Directions for this task:
Starting at the line that holds "NiCuSe2S2; P2/m; +6.75%" and stopping at the line that holds "α-hafnium metal; -;", restate the records below word for word, with both of those lines included.

Data for processing:
First-principles data

formula; space group; system; theory; remark; result; experiment
Si3Ge2Sn; Imm2; -; PET-OMAD-S (machine-learned potential); -; "Hill shear modulus 36.09 GPa; modulus of elasticity (Hill average) 92.32 GPa; Hill-averaged Poisson ratio 0.279; calculated Vickers hardness (empirical relation) 5.450 GPa; aggregate compressional wave velocity VP 5.298 km/s; isotropic aggregate VS 2.934 km/s"; -
Nb2ZrBa3O9; P-3m1; -; PBEsol; -; "C33 282.5 GPa; C44 108.8 GPa"; -
ZrTe2 (zirconium(IV) telluride); -; 2D sheet, ε_biax = +1.5% in plane; LDA; -; lowest zone-center optical phonon frequency (negative if imaginary) 99.55 1/cm; -
NiCuSe2S2; P2/m; +6.75% shear strain between [010] and [100]; SevenNet-0 (machine-learned potential); -; "E_strain 1.299 meV atom⁻¹; tangential stress 0.402 GPa"; -
Al2B3N4P; Cm; -; PET-OMAD-S (machine-learned potential); -; ΔEf -0.80 eV/atom; -
Au9HgSn2; C2; +1% biaxial strain in the (001) plane; r2SCAN; -; "electronic density of states near the Fermi level (within about 0.4 eV) 0.277 states/eV per atom; avg. in-plane stress (+ = tension) 0.697 GPa"; -
vacancy-ordered double perovskite Cs2SnBr6; Fm-3m; -; LDA; -; calculated direct gap Eg,dir 1.123 eV; -
MgCaAsI; Pmm2; -; LDA; -; calculated direct gap Eg,dir 1.375 eV; -
PbSnGe2; P-4m2; -; PBEsol; -; ΔEf 0.15 eV/atom; -
Ni; Fm-3m; +2.4% biaxial strain in the (111) plane, other dimensions held; EAM (force field); -; "E_strain 15.91 meV atom⁻¹; avg. in-plane stress (+ = tension) 9.086 GPa"; -
ordered Ba0.5Sr0.5ZrO3; P4/mmm; biaxially strained by -2.4% in the (110) plane; PBE; -; volume per atom 14.4 Å3/atom; -
HfSeTe; P-6m2; -; LDA; -; ΔEf -0.91 eV/atom; -
PtRhMo2; Pmm2; -; PBEsol; -; "cell parameter a 2.771 Å; length of lattice vector b 4.422 Å; unit-cell edge length c 4.782 Å; D_calc 13.88 g/cm³; mean nearest-neighbor separation 2.724 Å; distance from molybdenum to the closest atom in its first coordination shell 2.720 Å"; -
CrVTi4C4; C2/m; -; LDA; without LO-TO splitting; top zone-centre optical mode 752 1/cm; -
α-hafnium metal; -; -; PBEsol+U; -; calculated energy gap 0.00 eV; band gap = 0 eV (hcp, a metal, no gap)
6H-carborundum; P6_3mc; starting from P63mc structure 2; PET-OMAD-S (machine-learned potential); -; energy difference ΔE with respect to the zincblende phase 1.54 meV atom⁻¹; -
NbTiSr2O6; P4/mmm; +1.5% strain applied along the [100] axis; PBEsol; -; "unit-cell edge length c 7.900 Å; D_calc 5.461 g/cm³; mean nearest-neighbor separation 2.124 Å; distance from titanium to the closest atom in its first coordination shell 1.966 Å; longest Ti–X distance (X = first-shell neighbor) 2.009 Å; average strain perpendicular to the loading direction -0.294 %"; -
Zn3SeTe2; I-4m2; -; PBEsol; -; hole effective mass (harmonic mean over directions) 0.185 m₀; -
PdCeCd; P-62m; -; PET-OMat-S (machine-learned potential); -; ΔEf -0.58 eV/atom; -
Bi2Te3 (dibismuth tritelluride); -; 2D sheet; PBEsol+D3(BJ); -; lowest zone-center optical phonon frequency (negative if imaginary) 40.70 1/cm; -
h-BN; P63/mmc; +1% biaxial strain in the (0001) plane; GLLB-SC; doubtful; hole effective mass (harmonic mean over directions) 1.245 m₀; -
ordered MoS1.5Se0.5; P-6m2; P-6m2 ordering, 15% unlike pairs; r2SCAN; doubtful: it includes the strain energy of another functional's geometry; ΔE relative to the P3m1 configuration 2.176 meV atom⁻¹; -
B6As; R-3m; -; PET-OMAD-S (machine-learned potential); -; ΔEf -0.16 eV/atom; -
Fe2RuTiO6; R3; -; PBE; -; maximum local spin moment 3.617 Bohr magnetons; -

Result:
NiCuSe2S2; P2/m; +6.75% shear strain between [010] and [100]; SevenNet-0 (machine-learned potential); -; "E_strain 1.299 meV atom⁻¹; tangential stress 0.402 GPa"; -
Al2B3N4P; Cm; -; PET-OMAD-S (machine-learned potential); -; ΔEf -0.80 eV/atom; -
Au9HgSn2; C2; +1% biaxial strain in the (001) plane; r2SCAN; -; "electronic density of states near the Fermi level (within about 0.4 eV) 0.277 states/eV per atom; avg. in-plane stress (+ = tension) 0.697 GPa"; -
vacancy-ordered double perovskite Cs2SnBr6; Fm-3m; -; LDA; -; calculated direct gap Eg,dir 1.123 eV; -
MgCaAsI; Pmm2; -; LDA; -; calculated direct gap Eg,dir 1.375 eV; -
PbSnGe2; P-4m2; -; PBEsol; -; ΔEf 0.15 eV/atom; -
Ni; Fm-3m; +2.4% biaxial strain in the (111) plane, other dimensions held; EAM (force field); -; "E_strain 15.91 meV atom⁻¹; avg. in-plane stress (+ = tension) 9.086 GPa"; -
ordered Ba0.5Sr0.5ZrO3; P4/mmm; biaxially strained by -2.4% in the (110) plane; PBE; -; volume per atom 14.4 Å3/atom; -
HfSeTe; P-6m2; -; LDA; -; ΔEf -0.91 eV/atom; -
PtRhMo2; Pmm2; -; PBEsol; -; "cell parameter a 2.771 Å; length of lattice vector b 4.422 Å; unit-cell edge length c 4.782 Å; D_calc 13.88 g/cm³; mean nearest-neighbor separation 2.724 Å; distance from molybdenum to the closest atom in its first coordination shell 2.720 Å"; -
CrVTi4C4; C2/m; -; LDA; without LO-TO splitting; top zone-centre optical mode 752 1/cm; -
α-hafnium metal; -; -; PBEsol+U; -; calculated energy gap 0.00 eV; band gap = 0 eV (hcp, a metal, no gap)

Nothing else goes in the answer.